» EXERCISE INSTRUCTIONS:
Among the entries below, which lines include the string "with"? Show each one.

» RECORDS PROVIDED:
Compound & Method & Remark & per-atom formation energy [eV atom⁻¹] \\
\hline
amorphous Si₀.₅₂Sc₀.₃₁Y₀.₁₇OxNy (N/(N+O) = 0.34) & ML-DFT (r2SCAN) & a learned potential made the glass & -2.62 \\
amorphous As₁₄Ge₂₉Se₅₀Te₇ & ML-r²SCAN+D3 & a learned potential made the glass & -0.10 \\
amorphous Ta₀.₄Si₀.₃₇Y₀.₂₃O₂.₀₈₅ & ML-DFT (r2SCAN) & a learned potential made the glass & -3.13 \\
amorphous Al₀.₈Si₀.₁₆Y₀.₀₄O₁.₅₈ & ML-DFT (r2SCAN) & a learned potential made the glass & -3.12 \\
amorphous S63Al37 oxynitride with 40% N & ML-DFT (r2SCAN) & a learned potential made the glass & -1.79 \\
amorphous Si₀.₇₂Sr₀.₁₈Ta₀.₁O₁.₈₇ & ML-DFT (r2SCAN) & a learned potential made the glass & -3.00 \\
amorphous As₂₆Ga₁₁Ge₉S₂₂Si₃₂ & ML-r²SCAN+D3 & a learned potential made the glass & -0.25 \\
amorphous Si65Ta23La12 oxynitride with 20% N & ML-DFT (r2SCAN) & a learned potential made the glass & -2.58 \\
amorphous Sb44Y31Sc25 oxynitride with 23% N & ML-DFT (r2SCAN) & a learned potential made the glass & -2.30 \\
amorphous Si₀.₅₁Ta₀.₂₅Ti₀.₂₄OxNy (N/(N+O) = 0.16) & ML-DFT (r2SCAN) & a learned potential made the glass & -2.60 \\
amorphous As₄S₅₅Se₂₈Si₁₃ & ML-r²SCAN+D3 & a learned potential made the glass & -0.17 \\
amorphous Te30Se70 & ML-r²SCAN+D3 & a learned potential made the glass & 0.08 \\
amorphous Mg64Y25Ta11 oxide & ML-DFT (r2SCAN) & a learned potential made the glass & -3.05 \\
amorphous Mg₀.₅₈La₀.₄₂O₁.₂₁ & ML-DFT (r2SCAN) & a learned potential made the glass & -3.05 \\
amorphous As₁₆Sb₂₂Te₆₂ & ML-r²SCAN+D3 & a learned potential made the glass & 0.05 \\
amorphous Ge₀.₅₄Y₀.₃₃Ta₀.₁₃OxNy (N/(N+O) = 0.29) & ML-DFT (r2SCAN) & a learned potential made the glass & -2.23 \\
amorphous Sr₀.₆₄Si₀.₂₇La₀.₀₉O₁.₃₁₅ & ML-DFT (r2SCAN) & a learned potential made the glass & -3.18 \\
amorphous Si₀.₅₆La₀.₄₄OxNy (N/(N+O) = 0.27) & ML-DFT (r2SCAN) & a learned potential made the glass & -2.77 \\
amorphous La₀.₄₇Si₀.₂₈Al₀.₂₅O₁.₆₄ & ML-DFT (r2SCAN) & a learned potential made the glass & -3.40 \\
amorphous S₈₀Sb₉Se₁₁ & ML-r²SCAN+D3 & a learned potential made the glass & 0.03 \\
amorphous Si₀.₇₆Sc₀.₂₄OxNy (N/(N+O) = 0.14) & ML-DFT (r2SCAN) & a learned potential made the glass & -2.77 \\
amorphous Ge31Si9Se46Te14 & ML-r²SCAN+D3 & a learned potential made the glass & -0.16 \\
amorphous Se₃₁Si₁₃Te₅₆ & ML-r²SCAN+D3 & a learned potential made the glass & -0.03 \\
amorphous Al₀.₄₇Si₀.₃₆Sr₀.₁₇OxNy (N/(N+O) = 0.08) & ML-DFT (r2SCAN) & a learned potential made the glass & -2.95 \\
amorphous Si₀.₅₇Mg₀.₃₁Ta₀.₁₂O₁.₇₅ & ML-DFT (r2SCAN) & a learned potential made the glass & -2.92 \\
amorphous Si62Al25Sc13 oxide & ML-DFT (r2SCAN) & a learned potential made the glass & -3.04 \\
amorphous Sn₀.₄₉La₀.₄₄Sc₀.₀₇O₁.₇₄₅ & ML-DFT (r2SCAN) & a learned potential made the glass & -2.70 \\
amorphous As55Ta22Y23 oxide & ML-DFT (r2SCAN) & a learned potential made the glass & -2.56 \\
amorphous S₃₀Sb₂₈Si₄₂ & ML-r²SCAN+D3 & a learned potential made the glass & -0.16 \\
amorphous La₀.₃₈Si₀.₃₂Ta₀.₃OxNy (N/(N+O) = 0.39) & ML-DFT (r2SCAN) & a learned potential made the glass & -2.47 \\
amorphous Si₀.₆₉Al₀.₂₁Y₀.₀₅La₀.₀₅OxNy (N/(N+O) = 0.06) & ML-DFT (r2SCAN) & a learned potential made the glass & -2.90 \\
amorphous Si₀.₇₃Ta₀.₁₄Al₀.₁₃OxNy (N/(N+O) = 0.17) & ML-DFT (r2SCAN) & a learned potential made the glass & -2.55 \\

» EXPECTED ANSWER:
amorphous S63Al37 oxynitride with 40% N & ML-DFT (r2SCAN) & a learned potential made the glass & -1.79 \\
amorphous Si65Ta23La12 oxynitride with 20% N & ML-DFT (r2SCAN) & a learned potential made the glass & -2.58 \\
amorphous Sb44Y31Sc25 oxynitride with 23% N & ML-DFT (r2SCAN) & a learned potential made the glass & -2.30 \\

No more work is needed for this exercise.